◆ **Task goal**
Below are lines of data; restate word for word those running from the line containing "Pd6 0.00000 -0.00043 0.00667" to the line containing "Pd4 0.00000 0.00087 -0.00156", inclusive, and no others.

◆ **Supplied material**
···

Os4 0.00000 0.00503 -0.12370
Os5 0.00000 0.00168 0.00798
Os6 0.00000 0.00238 -0.11098
Os7 0.00000 -0.00170 -0.01210
Os8 0.00000 0.00023 -0.02442
Os9 0.00000 0.00043 0.00020
Os10 0.00000 -0.00024 0.00978

Os1 moved by 0.00000 -0.00067 0.01499
Pd1 0.00000 -0.00093 0.00104
Pd2 0.00000 0.00037 -0.00348
Pd3 0.00000 -0.00068 0.00091
Pd4 0.00000 0.00092 -0.00081
Pd5 0.00000 0.00070 -0.00072
Pd6 0.00000 -0.00039 0.00393
Os1 0.00000 0.00747 -0.28587
Os2 0.00000 -0.00130 0.02009
Os3 0.00000 -0.00060 0.01668
Os4 0.00000 -0.00096 0.10786
Os5 0.00000 0.00140 -0.00576
Os6 0.00000 -0.00450 0.12068
Os7 0.00000 -0.00207 0.01631
Os8 0.00000 0.00077 0.01912
Os9 0.00000 0.00070 -0.00244
Os10 0.00000 -0.00090 -0.00754

Os2 moved by 0.00000 0.00067 -0.01499
Pd1 0.00000 -0.00083 0.00148
Pd2 0.00000 0.00048 -0.00370
Pd3 0.00000 -0.00080 0.00044
Pd4 0.00000 0.00084 -0.00178
Pd5 0.00000 0.00079 -0.00127
Pd6 0.00000 -0.00016 -0.01922
Os1 0.00000 0.00091 -0.02014
Os2 0.00000 -0.00869 0.33799
Os3 0.00000 0.00262 -0.10972
Os4 0.00000 0.00217 -0.01730
Os5 0.00000 0.00143 0.00108
Os6 0.00000 -0.00092 0.00592
Os7 0.00000 -0.00221 0.00544
Os8 0.00000 0.00063 -0.00546
Os9 0.00000 0.00073 -0.00042
Os10 0.00000 0.00302 -0.17334

Os2 moved by 0.00000 -0.00067 0.01499
Pd1 0.00000 -0.00092 0.00067
Pd2 0.00000 0.00038 -0.00418
Pd3 0.00000 -0.00073 0.00103
Pd4 0.00000 0.00091 -0.00034
Pd5 0.00000 0.00074 -0.00014
Pd6 0.00000 -0.00068 0.02694
Os1 0.00000 0.00089 0.02235
Os2 0.00000 0.00568 -0.33738
Os3 0.00000 -0.00393 0.12710
Os4 0.00000 0.00168 0.01205
Os5 0.00000 0.00159 0.00113
Os6 0.00000 -0.00087 -0.00781
Os7 0.00000 -0.00165 -0.00107
Os8 0.00000 0.00040 0.00006
Os9 0.00000 0.00046 -0.00176
Os10 0.00000 -0.00396 0.16137

Os3 moved by 0.00000 0.00067 -0.01499
Pd1 0.00000 -0.00087 0.00120
Pd2 0.00000 0.00042 -0.00415
Pd3 0.00000 -0.00080 0.00074
Pd4 0.00000 0.00090 -0.00120
Pd5 0.00000 0.00072 -0.00080
Pd6 0.00000 -0.00038 0.00084
Os1 0.00000 0.00080 -0.01301
Os2 0.00000 0.00204 -0.12557
Os3 0.00000 -0.00679 0.27375
Os4 0.00000 0.00468 -0.09774
Os5 0.00000 0.00152 -0.00158
Os6 0.00000 -0.00093 -0.02258
Os7 0.00000 -0.00177 0.00960
Os8 0.00000 0.00050 0.00021
Os9 0.00000 0.00058 0.00014
Os10 0.00000 -0.00062 -0.01984

Os3 moved by 0.00000 -0.00067 0.01499
Pd1 0.00000 -0.00087 0.00095
Pd2 0.00000 0.00044 -0.00370
Pd3 0.00000 -0.00074 0.00070
Pd4 0.00000 0.00085 -0.00094
Pd5 0.00000 0.00082 -0.00064
Pd6 0.00000 -0.00048 0.00704
Os1 0.00000 0.00104 0.01497
Os2 0.00000 -0.00476 0.11125
Os3 0.00000 0.00571 -0.26597
Os4 0.00000 -0.00111 0.10290
Os5 0.00000 0.00153 0.00394
Os6 0.00000 -0.00087 0.02093
Os7 0.00000 -0.00208 -0.00523
Os8 0.00000 0.00052 -0.00577
Os9 0.00000 0.00058 -0.00242
Os10 0.00000 -0.00058 0.02198

Os4 moved by 0.00000 0.00067 -0.01499
Pd1 0.00000 -0.00089 0.00096
Pd2 0.00000 0.00039 -0.00373
Pd3 0.00000 -0.00072 0.00085
Pd4 0.00000 0.00087 -0.00058
Pd5 0.00000 0.00079 -0.00036
Pd6 0.00000 -0.00043 0.00667
Os1 0.00000 0.00390 -0.10901
Os2 0.00000 -0.00131 -0.01559
Os3 0.00000 0.00262 -0.10256
Os4 0.00000 -0.00406 0.27254
Os5 0.00000 0.00141 0.00438
Os6 0.00000 -0.00088 -0.01521
Os7 0.00000 -0.00212 -0.02088
Os8 0.00000 0.00066 0.00470
Os9 0.00000 0.00071 -0.00467
Os10 0.00000 -0.00092 -0.01753

Os4 moved by 0.00000 -0.00067 0.01499
Pd1 0.00000 -0.00085 0.00120
Pd2 0.00000 0.00048 -0.00410
Pd3 0.00000 -0.00082 0.00058
Pd4 0.00000 0.00087 -0.00156
Pd5 0.00000 0.00075 -0.00107
Pd6 0.00000 -0.00043 0.00119
Os1 0.00000 -0.00234 0.12253
Os2 0.00000 -0.00175 0.01375
Os3 0.00000 -0.00337 0.09807
Os4 0.00000 0.00790 -0.27861
Os5 0.00000 0.00165 -0.00214
Os6 0.00000 -0.00094 0.01322
Os7 0.00000 -0.00168 0.02534
Os8 0.00000 0.00034 -0.01013
Os9 0.00000 0.00044 0.00242
Os10 0.00000 -0.00026 0.01932

Os9 moved by 0.00000 0.00067 -0.01499
Pd1 0.00000 -0.00088 0.00204
Pd2 0.00000 0.00092 -0.07663
Pd3 0.00000 -0.00077 -0.00304
Pd4 0.00000 0.00082 -0.00198
Pd5 0.00000 0.00088 -0.00034
Pd6 0.00000 -0.00048 0.00357
Os1 0.00000 0.00098 0.00234
Os2 0.00000 -0.00139 -0.00048
Os3 0.00000 -0.00055 0.00400
Os4 0.00000 0.00211 -0.00572
Os5 0.00000 0.00517 -0.17354
Os6 0.00000 -0.00081 0.00749
Os7 0.00000 -0.00216 -0.01588
Os8 0.00000 0.00044 -0.02384
Os9 0.00000 -0.00353 0.28171
Os10 0.00000 -0.00076 0.00030

Os9 moved by 0.00000 -0.00067 0.01499
Pd1 0.00000 -0.00088 0.00005
Pd2 0.00000 -0.00016 0.07338
Pd3 0.00000 -0.00076 0.00458
Pd4 0.00000 0.00094 -0.00017
Pd5 0.00000 0.00064 -0.00112
Pd6 0.00000 -0.00037 0.00429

···

◆ **Answer section**
Pd6 0.00000 -0.00043 0.00667
Os1 0.00000 0.00390 -0.10901
Os2 0.00000 -0.00131 -0.01559
Os3 0.00000 0.00262 -0.10256
Os4 0.00000 -0.00406 0.27254
Os5 0.00000 0.00141 0.00438
Os6 0.00000 -0.00088 -0.01521
Os7 0.00000 -0.00212 -0.02088
Os8 0.00000 0.00066 0.00470
Os9 0.00000 0.00071 -0.00467
Os10 0.00000 -0.00092 -0.01753

Os4 moved by 0.00000 -0.00067 0.01499
Pd1 0.00000 -0.00085 0.00120
Pd2 0.00000 0.00048 -0.00410
Pd3 0.00000 -0.00082 0.00058
Pd4 0.00000 0.00087 -0.00156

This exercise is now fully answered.